▸ **WHAT YOU HAVE TO DO**:
Begin at the line containing "Ca 1.316 7.649 17.343" in the entries below and end at the line containing "Ca -6.262 12.001 17.343"; transcribe that range exactly and nothing outside it.

▸ **RAW DATA**:
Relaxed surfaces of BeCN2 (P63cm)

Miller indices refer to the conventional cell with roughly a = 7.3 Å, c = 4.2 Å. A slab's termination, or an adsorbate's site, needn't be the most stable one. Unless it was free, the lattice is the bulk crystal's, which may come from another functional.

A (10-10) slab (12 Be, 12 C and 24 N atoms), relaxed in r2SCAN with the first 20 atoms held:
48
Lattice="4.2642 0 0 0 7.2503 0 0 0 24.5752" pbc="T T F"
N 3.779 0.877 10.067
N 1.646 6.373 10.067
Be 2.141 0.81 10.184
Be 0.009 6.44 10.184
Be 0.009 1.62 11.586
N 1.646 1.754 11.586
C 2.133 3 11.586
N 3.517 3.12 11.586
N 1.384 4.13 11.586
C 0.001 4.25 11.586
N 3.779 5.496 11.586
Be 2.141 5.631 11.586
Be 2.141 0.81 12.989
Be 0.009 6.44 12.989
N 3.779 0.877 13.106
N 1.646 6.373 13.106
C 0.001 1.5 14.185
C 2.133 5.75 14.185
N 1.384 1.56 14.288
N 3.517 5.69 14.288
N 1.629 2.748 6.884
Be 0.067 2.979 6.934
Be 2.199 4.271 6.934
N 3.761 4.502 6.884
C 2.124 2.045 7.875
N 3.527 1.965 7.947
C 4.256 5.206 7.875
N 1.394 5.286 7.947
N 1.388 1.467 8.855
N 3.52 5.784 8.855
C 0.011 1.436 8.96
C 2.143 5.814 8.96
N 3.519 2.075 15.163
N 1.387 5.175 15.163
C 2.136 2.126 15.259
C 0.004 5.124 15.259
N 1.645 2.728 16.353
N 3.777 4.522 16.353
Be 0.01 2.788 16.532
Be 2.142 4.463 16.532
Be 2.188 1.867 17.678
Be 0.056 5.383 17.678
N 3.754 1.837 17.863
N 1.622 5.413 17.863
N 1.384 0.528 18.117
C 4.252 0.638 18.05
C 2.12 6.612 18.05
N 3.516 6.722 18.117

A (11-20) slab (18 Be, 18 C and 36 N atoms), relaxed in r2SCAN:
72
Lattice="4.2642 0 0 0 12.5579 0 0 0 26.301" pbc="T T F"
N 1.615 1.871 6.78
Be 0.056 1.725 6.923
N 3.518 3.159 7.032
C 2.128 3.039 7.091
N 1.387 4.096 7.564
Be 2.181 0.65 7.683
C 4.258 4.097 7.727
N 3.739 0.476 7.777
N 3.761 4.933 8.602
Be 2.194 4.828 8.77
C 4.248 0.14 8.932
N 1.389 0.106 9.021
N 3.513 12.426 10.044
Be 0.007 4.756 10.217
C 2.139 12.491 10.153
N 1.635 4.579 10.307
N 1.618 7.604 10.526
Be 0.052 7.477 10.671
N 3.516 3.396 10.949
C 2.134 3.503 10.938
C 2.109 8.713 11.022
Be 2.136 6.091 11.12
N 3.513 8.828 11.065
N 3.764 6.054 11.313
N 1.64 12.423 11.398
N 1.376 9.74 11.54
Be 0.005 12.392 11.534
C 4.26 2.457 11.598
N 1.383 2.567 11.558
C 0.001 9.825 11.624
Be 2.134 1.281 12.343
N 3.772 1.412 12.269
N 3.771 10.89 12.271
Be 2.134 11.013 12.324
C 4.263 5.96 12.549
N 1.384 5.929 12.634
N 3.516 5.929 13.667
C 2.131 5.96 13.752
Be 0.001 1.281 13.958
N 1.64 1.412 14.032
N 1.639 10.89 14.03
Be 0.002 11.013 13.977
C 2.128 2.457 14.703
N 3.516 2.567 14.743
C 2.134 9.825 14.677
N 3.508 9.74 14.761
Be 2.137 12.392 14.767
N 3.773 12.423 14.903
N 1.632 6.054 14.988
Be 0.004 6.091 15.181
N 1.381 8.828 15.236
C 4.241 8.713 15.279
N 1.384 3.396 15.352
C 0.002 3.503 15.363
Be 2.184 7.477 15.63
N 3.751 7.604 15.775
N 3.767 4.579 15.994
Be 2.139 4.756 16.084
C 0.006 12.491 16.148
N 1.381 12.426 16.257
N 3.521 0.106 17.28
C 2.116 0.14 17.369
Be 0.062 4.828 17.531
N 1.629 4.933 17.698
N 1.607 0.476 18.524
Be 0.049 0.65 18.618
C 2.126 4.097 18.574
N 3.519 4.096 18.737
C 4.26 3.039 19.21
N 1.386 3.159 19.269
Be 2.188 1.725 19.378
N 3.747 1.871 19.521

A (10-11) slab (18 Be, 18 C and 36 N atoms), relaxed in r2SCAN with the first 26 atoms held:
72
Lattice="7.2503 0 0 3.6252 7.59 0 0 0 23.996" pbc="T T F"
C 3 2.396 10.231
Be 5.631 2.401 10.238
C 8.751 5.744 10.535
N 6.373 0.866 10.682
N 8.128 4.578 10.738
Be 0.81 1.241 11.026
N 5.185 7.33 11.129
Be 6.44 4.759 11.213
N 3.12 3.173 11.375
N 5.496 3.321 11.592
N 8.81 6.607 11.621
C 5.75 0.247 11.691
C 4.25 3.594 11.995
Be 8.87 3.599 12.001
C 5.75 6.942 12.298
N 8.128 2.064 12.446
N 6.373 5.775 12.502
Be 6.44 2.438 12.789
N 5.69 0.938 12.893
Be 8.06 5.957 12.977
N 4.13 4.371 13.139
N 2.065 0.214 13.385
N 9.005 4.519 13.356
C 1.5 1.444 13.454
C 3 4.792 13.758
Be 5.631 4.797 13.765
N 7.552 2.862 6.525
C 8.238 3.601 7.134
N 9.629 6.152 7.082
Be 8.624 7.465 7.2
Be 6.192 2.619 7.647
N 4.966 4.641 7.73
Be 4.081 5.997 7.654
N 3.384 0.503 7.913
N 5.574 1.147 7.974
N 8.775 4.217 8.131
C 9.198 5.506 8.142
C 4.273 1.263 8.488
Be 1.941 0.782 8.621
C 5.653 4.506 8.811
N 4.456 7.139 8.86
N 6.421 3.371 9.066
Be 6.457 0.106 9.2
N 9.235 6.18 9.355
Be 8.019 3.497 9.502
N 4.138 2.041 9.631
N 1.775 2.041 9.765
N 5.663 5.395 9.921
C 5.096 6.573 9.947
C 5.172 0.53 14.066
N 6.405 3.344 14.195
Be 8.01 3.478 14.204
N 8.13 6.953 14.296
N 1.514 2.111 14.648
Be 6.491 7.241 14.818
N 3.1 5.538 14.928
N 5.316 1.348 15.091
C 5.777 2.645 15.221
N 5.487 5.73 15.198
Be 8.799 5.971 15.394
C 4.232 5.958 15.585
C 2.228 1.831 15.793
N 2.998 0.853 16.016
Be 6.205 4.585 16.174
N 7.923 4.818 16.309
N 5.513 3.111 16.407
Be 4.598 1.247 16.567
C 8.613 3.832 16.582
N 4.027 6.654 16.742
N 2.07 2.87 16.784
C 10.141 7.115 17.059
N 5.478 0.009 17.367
==
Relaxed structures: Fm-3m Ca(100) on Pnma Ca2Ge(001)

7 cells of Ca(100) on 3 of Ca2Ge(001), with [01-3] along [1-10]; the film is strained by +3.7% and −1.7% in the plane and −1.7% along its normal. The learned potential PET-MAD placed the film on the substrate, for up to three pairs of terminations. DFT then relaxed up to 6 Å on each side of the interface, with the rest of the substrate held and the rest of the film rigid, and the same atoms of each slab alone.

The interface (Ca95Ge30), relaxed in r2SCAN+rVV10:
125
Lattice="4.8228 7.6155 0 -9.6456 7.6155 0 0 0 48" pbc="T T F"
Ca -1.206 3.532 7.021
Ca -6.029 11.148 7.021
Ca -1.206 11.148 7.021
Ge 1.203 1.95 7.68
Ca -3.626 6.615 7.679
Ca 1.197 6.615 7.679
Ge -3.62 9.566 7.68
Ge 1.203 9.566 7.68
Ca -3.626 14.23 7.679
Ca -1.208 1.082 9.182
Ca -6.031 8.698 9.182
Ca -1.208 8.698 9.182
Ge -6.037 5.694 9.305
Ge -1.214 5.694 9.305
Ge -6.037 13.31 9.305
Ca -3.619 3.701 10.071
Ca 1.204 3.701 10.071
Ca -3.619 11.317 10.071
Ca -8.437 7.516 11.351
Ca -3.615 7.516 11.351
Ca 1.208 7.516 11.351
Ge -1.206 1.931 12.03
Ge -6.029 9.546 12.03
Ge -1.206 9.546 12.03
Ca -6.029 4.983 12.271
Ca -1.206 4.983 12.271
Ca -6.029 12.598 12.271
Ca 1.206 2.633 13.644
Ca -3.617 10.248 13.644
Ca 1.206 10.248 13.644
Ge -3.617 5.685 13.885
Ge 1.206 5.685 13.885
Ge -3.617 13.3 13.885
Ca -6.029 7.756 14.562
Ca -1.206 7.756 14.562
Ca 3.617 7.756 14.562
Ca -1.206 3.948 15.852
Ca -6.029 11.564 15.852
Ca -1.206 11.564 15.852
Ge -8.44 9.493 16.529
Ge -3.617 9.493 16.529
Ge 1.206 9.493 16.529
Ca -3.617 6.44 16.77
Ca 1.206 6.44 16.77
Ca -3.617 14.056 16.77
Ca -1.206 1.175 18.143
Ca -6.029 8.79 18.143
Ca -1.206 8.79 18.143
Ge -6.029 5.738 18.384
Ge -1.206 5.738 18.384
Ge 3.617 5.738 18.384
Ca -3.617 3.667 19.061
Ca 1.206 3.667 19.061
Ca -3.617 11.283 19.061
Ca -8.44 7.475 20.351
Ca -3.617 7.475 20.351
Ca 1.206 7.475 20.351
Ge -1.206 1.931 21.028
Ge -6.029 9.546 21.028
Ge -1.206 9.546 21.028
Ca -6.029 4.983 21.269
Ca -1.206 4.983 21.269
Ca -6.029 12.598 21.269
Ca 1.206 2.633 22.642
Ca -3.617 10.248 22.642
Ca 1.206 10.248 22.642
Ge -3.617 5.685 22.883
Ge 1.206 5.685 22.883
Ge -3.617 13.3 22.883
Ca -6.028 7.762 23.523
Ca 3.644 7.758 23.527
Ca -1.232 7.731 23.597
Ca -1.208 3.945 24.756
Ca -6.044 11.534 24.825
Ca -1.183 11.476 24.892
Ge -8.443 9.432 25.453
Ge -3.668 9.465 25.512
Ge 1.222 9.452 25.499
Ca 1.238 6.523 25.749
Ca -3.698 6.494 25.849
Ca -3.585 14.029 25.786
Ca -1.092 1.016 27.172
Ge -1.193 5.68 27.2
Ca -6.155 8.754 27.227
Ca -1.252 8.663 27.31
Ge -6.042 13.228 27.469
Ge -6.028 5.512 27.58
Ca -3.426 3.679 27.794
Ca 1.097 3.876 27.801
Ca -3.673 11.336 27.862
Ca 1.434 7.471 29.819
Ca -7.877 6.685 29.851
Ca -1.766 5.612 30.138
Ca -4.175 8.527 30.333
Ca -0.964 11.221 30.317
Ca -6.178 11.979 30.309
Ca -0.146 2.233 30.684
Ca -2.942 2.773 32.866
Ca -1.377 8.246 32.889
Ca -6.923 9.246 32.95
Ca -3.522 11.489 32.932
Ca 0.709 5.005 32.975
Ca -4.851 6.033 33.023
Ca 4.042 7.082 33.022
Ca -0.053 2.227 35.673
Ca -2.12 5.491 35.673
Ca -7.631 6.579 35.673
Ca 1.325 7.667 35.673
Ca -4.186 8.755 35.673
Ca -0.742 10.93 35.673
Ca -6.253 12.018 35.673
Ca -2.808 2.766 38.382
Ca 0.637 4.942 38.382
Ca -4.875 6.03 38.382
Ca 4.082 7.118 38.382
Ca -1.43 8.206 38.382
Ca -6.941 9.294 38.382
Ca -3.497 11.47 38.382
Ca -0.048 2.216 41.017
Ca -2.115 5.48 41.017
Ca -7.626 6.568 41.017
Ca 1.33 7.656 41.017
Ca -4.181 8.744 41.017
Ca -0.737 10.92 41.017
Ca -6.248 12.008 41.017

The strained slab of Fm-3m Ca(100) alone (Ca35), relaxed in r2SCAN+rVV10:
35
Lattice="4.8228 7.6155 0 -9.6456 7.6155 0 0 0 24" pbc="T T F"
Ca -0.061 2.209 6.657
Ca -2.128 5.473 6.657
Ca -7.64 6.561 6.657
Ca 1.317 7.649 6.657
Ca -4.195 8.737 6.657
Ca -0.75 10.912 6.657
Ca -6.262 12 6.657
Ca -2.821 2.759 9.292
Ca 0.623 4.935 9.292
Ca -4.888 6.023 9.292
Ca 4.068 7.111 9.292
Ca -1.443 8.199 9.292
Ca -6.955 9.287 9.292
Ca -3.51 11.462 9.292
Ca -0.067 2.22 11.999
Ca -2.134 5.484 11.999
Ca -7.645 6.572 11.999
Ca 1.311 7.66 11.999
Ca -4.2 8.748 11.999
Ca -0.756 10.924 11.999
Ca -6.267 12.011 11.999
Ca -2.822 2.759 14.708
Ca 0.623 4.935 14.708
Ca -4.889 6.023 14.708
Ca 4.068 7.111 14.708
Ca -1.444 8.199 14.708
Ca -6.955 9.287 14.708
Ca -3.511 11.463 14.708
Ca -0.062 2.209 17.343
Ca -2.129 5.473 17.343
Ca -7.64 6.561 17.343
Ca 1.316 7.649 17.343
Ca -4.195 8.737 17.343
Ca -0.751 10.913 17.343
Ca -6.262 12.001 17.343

▸ **EXERCISE SOLUTION**:
Ca 1.316 7.649 17.343
Ca -4.195 8.737 17.343
Ca -0.751 10.913 17.343
Ca -6.262 12.001 17.343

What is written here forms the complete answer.